** WHAT THE EXERCISE ASKS **
In the listing below, locate the line that contains "## Ni2IrSe6 in C2/m, monoclinic" and the line that contains "g(EF): 0.60 per eV per atom". Restate word for word those two lines and every line between them, and nothing else.

** GIVEN INFORMATION **
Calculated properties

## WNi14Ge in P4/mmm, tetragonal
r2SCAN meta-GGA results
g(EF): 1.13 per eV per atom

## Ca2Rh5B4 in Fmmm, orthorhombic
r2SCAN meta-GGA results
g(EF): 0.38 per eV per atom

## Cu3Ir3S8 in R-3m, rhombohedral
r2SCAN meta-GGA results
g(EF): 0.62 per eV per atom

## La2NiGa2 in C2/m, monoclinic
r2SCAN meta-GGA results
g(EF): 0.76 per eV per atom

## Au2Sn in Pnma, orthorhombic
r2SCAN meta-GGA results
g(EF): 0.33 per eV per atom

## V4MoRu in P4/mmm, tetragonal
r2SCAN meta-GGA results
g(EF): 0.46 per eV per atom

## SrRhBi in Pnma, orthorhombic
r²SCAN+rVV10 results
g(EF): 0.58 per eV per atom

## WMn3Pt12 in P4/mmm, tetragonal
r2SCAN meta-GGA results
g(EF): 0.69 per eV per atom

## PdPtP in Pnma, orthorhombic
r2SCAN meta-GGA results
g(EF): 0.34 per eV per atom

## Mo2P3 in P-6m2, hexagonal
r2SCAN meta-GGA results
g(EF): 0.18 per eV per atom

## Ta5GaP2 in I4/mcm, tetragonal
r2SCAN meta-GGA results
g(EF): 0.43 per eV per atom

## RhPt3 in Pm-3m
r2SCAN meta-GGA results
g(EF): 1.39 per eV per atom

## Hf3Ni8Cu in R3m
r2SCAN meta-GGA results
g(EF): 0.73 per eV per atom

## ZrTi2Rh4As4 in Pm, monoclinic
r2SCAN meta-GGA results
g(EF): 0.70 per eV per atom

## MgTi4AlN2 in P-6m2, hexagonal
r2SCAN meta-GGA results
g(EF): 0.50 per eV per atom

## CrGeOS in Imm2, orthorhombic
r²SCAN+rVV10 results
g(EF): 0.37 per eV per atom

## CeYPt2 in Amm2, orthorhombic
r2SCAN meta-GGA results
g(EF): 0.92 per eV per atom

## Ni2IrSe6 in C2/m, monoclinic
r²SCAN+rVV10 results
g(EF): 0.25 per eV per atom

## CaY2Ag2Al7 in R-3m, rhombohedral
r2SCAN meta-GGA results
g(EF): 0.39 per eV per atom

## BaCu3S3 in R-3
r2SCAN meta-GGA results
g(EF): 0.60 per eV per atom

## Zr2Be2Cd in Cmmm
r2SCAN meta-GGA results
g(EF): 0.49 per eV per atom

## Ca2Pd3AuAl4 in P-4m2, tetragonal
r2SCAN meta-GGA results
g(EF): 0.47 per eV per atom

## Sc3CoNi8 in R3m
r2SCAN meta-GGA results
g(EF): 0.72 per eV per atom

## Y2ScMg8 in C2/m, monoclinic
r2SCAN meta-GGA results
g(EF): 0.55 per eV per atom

---

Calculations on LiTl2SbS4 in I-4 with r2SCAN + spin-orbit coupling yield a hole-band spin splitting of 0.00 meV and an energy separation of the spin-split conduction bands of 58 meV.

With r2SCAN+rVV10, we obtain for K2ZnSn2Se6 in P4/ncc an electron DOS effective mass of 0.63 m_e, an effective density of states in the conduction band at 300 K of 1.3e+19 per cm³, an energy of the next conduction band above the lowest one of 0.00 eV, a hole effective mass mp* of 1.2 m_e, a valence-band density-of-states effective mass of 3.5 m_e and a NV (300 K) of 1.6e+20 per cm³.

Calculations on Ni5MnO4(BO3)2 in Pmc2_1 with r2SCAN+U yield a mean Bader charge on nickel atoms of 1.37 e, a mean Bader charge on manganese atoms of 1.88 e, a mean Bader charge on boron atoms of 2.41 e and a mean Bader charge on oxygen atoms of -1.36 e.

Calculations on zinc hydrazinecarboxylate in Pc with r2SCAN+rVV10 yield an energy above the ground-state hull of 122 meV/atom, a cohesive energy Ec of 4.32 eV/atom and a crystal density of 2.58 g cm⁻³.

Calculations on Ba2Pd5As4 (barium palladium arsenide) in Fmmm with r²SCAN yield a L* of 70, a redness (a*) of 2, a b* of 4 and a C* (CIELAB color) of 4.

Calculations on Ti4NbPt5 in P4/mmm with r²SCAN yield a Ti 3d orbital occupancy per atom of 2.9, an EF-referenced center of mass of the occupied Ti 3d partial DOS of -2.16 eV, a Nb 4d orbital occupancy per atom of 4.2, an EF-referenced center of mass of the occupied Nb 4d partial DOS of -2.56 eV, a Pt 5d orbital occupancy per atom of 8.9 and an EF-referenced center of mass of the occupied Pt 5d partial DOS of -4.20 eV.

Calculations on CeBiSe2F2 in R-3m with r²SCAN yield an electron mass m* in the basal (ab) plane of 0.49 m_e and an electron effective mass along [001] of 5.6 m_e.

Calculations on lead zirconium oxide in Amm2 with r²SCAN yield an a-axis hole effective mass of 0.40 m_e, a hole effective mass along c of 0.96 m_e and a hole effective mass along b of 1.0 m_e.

** EXPECTED ANSWER **
## Ni2IrSe6 in C2/m, monoclinic
r²SCAN+rVV10 results
g(EF): 0.25 per eV per atom

## CaY2Ag2Al7 in R-3m, rhombohedral
r2SCAN meta-GGA results
g(EF): 0.39 per eV per atom

## BaCu3S3 in R-3
r2SCAN meta-GGA results
g(EF): 0.60 per eV per atom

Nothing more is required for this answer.